:: Prompt ::
The expected output is every line below, reproduced exactly.

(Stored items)
"""

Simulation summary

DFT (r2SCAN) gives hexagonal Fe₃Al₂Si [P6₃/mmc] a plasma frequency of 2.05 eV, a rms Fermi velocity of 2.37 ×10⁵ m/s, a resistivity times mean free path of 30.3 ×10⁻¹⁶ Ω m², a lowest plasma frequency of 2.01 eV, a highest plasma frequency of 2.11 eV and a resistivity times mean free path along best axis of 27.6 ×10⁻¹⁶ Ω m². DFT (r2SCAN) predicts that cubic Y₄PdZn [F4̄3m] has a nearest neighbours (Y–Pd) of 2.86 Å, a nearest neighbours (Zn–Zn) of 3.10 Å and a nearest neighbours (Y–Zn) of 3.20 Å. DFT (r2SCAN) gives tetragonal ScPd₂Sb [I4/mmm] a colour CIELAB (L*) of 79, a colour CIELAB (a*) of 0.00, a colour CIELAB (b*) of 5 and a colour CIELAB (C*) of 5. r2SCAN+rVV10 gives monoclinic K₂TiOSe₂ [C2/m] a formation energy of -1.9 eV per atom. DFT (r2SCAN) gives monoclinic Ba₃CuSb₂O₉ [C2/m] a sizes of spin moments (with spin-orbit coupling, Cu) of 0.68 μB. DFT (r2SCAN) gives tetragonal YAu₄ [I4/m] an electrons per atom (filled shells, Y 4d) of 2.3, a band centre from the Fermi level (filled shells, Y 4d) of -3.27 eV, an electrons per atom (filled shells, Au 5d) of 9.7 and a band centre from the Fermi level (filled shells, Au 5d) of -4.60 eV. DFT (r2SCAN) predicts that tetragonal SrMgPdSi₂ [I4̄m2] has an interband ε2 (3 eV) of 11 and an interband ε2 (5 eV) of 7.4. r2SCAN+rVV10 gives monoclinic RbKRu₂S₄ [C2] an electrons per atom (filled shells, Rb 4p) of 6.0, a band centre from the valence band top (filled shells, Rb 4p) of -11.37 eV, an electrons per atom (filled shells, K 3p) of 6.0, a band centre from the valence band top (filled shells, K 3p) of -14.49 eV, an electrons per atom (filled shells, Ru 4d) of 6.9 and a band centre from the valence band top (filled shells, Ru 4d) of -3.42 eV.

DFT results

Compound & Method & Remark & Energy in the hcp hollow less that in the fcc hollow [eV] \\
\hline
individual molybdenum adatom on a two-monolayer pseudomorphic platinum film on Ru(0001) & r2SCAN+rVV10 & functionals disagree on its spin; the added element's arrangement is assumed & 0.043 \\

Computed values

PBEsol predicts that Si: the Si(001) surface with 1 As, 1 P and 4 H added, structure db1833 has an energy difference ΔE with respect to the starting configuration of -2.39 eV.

"""

:: Written solution ::
Simulation summary

DFT (r2SCAN) gives hexagonal Fe₃Al₂Si [P6₃/mmc] a plasma frequency of 2.05 eV, a rms Fermi velocity of 2.37 ×10⁵ m/s, a resistivity times mean free path of 30.3 ×10⁻¹⁶ Ω m², a lowest plasma frequency of 2.01 eV, a highest plasma frequency of 2.11 eV and a resistivity times mean free path along best axis of 27.6 ×10⁻¹⁶ Ω m². DFT (r2SCAN) predicts that cubic Y₄PdZn [F4̄3m] has a nearest neighbours (Y–Pd) of 2.86 Å, a nearest neighbours (Zn–Zn) of 3.10 Å and a nearest neighbours (Y–Zn) of 3.20 Å. DFT (r2SCAN) gives tetragonal ScPd₂Sb [I4/mmm] a colour CIELAB (L*) of 79, a colour CIELAB (a*) of 0.00, a colour CIELAB (b*) of 5 and a colour CIELAB (C*) of 5. r2SCAN+rVV10 gives monoclinic K₂TiOSe₂ [C2/m] a formation energy of -1.9 eV per atom. DFT (r2SCAN) gives monoclinic Ba₃CuSb₂O₉ [C2/m] a sizes of spin moments (with spin-orbit coupling, Cu) of 0.68 μB. DFT (r2SCAN) gives tetragonal YAu₄ [I4/m] an electrons per atom (filled shells, Y 4d) of 2.3, a band centre from the Fermi level (filled shells, Y 4d) of -3.27 eV, an electrons per atom (filled shells, Au 5d) of 9.7 and a band centre from the Fermi level (filled shells, Au 5d) of -4.60 eV. DFT (r2SCAN) predicts that tetragonal SrMgPdSi₂ [I4̄m2] has an interband ε2 (3 eV) of 11 and an interband ε2 (5 eV) of 7.4. r2SCAN+rVV10 gives monoclinic RbKRu₂S₄ [C2] an electrons per atom (filled shells, Rb 4p) of 6.0, a band centre from the valence band top (filled shells, Rb 4p) of -11.37 eV, an electrons per atom (filled shells, K 3p) of 6.0, a band centre from the valence band top (filled shells, K 3p) of -14.49 eV, an electrons per atom (filled shells, Ru 4d) of 6.9 and a band centre from the valence band top (filled shells, Ru 4d) of -3.42 eV.

DFT results

Compound & Method & Remark & Energy in the hcp hollow less that in the fcc hollow [eV] \\
\hline
individual molybdenum adatom on a two-monolayer pseudomorphic platinum film on Ru(0001) & r2SCAN+rVV10 & functionals disagree on its spin; the added element's arrangement is assumed & 0.043 \\

Computed values

PBEsol predicts that Si: the Si(001) surface with 1 As, 1 P and 4 H added, structure db1833 has an energy difference ΔE with respect to the starting configuration of -2.39 eV.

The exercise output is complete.